Work item — Each line below should be copied exactly as it stands.

Information shown —
=-=-=-=-=

Simulation summary

Within rev-vdW-DF2, the band of the Si-Si stretch of SiH bonded to two Cl and Si (mixed with the motion of the slab's own bonds; symmetric Si-Cl stretch of Cl bonded to Si; one mode per cell) at the reacting site after the step SiH2Cl2(g) → SiHCl2* + H* (at the two atoms of one dimer (bare Si and bare Si)) on clean, 2×1-reconstructed (001) face of silicon (A_cell = 2.4 nm²) (remark: not checked against measurements; the product may have lower forms) is found to have a per-cell infrared absorption intensity for light polarized normal to the surface of 7.0 km/mol.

rock-salt CaO (Fm-3m), Si substituting for O, 1 in 16 by r2SCAN+D3(BJ)-ATM → net spin moment of the cell 2 μB, largest spin moment on one atom 0.890 μB
K2AgCoH6 (P-3m1), neutral Co interstitial, 30-atom cell by DFT-PBEsol → net spin moment of the cell 1 μB, largest spin moment on one atom 0.964 μB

=-=-=-=-=

Response to this exercise —
Simulation summary

Within rev-vdW-DF2, the band of the Si-Si stretch of SiH bonded to two Cl and Si (mixed with the motion of the slab's own bonds; symmetric Si-Cl stretch of Cl bonded to Si; one mode per cell) at the reacting site after the step SiH2Cl2(g) → SiHCl2* + H* (at the two atoms of one dimer (bare Si and bare Si)) on clean, 2×1-reconstructed (001) face of silicon (A_cell = 2.4 nm²) (remark: not checked against measurements; the product may have lower forms) is found to have a per-cell infrared absorption intensity for light polarized normal to the surface of 7.0 km/mol.

rock-salt CaO (Fm-3m), Si substituting for O, 1 in 16 by r2SCAN+D3(BJ)-ATM → net spin moment of the cell 2 μB, largest spin moment on one atom 0.890 μB
K2AgCoH6 (P-3m1), neutral Co interstitial, 30-atom cell by DFT-PBEsol → net spin moment of the cell 1 μB, largest spin moment on one atom 0.964 μB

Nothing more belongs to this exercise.